**Work order**
Copy each line of the entries that includes the word "place".

**Records from a data collection**
——————————

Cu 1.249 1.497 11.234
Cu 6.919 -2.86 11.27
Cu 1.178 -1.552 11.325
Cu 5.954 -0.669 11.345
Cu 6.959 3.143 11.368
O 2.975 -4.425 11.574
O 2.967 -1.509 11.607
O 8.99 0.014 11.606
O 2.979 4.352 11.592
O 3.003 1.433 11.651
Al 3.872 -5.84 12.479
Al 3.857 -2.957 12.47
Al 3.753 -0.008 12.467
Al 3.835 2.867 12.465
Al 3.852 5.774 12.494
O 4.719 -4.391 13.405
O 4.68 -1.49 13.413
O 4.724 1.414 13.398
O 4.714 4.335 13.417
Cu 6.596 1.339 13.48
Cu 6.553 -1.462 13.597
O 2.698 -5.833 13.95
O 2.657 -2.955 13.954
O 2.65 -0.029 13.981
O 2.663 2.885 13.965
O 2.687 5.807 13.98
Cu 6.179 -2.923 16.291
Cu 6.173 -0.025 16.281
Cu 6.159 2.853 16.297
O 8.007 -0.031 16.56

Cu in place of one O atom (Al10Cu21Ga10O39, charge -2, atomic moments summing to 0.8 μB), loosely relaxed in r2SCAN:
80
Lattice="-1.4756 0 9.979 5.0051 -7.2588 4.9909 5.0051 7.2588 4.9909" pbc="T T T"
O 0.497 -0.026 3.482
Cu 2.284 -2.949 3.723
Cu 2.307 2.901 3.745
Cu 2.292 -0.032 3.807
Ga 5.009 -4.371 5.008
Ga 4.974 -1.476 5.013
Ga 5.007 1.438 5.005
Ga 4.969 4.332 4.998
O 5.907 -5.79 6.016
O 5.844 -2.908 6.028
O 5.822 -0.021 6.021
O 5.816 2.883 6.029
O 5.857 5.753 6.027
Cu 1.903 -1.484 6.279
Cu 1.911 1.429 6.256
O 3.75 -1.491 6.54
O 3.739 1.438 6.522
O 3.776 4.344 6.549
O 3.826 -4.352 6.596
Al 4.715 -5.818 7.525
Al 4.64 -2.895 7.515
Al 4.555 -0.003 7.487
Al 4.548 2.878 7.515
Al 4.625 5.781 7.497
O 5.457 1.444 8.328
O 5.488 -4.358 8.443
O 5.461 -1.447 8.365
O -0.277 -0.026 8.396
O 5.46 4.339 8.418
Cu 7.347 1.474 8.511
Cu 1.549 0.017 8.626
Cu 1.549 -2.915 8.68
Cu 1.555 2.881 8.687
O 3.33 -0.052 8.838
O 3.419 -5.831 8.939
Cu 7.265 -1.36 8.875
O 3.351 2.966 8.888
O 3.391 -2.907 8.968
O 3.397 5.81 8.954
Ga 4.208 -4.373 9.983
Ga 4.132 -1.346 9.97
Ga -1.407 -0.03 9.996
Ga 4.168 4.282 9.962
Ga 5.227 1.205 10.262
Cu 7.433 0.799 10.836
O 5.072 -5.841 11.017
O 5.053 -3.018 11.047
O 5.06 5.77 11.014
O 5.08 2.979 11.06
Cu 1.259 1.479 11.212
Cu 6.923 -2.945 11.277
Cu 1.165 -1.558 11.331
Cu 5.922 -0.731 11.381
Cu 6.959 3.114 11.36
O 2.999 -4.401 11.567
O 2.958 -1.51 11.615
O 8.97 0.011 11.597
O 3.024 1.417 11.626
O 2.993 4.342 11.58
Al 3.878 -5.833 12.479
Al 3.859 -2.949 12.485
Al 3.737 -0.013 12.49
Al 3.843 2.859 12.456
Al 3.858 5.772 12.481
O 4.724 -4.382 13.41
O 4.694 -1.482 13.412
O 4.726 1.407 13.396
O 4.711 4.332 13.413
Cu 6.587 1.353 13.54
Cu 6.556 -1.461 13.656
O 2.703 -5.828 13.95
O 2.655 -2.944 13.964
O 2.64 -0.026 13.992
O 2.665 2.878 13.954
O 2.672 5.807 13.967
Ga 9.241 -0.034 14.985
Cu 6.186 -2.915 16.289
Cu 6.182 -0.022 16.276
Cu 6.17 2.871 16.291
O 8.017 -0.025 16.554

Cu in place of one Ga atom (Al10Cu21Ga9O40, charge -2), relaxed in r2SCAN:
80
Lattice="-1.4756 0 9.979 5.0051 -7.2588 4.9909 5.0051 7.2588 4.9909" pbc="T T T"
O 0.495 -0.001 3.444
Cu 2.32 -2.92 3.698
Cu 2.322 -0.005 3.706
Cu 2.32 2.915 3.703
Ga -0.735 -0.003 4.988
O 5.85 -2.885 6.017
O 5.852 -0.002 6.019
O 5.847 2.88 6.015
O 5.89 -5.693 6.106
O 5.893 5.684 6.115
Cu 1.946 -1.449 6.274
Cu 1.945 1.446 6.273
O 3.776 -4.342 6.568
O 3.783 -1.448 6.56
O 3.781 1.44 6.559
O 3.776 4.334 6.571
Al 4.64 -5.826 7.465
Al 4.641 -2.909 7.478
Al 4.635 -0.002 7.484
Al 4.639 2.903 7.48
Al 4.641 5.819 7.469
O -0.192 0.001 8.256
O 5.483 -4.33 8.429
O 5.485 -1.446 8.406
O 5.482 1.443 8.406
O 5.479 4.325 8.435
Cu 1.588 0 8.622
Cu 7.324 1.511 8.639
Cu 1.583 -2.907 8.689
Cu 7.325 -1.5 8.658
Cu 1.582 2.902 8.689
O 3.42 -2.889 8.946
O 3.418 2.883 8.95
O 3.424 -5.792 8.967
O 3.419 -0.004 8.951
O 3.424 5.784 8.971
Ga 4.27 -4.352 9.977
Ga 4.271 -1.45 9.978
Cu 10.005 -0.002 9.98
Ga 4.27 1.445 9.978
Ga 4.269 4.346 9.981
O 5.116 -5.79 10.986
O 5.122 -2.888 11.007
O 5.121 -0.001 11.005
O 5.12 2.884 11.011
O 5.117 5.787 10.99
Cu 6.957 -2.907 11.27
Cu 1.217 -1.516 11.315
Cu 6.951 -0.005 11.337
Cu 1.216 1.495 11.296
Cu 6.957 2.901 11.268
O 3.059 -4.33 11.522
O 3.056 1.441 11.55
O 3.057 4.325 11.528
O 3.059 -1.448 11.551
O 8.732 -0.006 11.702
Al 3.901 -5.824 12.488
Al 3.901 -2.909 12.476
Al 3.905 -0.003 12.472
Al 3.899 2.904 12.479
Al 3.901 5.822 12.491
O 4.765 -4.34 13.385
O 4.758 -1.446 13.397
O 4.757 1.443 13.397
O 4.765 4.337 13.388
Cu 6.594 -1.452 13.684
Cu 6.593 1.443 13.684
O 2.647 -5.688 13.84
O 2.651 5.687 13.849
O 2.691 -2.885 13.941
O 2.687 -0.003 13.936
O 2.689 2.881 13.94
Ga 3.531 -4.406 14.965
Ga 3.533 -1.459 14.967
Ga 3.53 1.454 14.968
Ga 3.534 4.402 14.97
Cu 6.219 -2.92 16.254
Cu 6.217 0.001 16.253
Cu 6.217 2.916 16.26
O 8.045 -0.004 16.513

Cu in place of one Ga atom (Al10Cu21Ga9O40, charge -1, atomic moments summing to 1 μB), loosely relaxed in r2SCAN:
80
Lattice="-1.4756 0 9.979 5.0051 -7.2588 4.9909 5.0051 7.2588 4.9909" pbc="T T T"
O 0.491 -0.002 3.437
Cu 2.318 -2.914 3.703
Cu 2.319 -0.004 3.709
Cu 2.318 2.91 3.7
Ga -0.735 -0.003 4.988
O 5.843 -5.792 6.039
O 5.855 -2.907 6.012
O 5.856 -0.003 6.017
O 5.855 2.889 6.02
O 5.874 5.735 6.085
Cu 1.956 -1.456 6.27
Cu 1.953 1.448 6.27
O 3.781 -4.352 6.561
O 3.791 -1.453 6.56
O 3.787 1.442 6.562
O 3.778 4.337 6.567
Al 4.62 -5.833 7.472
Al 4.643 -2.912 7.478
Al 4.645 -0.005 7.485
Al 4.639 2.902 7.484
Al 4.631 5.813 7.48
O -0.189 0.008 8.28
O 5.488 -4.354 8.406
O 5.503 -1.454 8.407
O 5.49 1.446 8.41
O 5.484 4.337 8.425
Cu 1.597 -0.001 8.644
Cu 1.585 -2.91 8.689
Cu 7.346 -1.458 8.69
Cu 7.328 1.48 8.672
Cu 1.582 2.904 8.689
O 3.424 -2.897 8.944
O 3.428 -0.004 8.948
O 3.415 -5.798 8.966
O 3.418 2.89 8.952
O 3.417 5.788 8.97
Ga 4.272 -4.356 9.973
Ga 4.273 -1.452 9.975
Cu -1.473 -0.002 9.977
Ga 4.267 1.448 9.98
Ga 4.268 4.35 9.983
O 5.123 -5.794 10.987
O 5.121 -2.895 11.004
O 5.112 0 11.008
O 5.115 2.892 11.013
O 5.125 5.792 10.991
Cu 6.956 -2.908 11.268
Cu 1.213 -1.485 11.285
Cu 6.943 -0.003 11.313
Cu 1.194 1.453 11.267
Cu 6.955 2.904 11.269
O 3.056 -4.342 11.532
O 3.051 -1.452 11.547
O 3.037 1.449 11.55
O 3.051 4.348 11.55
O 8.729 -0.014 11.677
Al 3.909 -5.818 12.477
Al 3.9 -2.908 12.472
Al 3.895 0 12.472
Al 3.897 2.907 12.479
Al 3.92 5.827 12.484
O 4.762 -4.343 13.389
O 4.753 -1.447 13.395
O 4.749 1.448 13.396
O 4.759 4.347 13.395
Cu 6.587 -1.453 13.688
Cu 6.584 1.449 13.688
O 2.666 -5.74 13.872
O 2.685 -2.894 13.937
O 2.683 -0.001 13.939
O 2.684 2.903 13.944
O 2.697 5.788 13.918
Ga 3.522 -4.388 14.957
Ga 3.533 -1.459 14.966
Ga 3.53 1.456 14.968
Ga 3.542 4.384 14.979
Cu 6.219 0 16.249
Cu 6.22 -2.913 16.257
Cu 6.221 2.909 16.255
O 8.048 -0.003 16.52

——————————

**Exercise answer**
Cu in place of one O atom (Al10Cu21Ga10O39, charge -2, atomic moments summing to 0.8 μB), loosely relaxed in r2SCAN:
Cu in place of one Ga atom (Al10Cu21Ga9O40, charge -2), relaxed in r2SCAN:
Cu in place of one Ga atom (Al10Cu21Ga9O40, charge -1, atomic moments summing to 1 μB), loosely relaxed in r2SCAN:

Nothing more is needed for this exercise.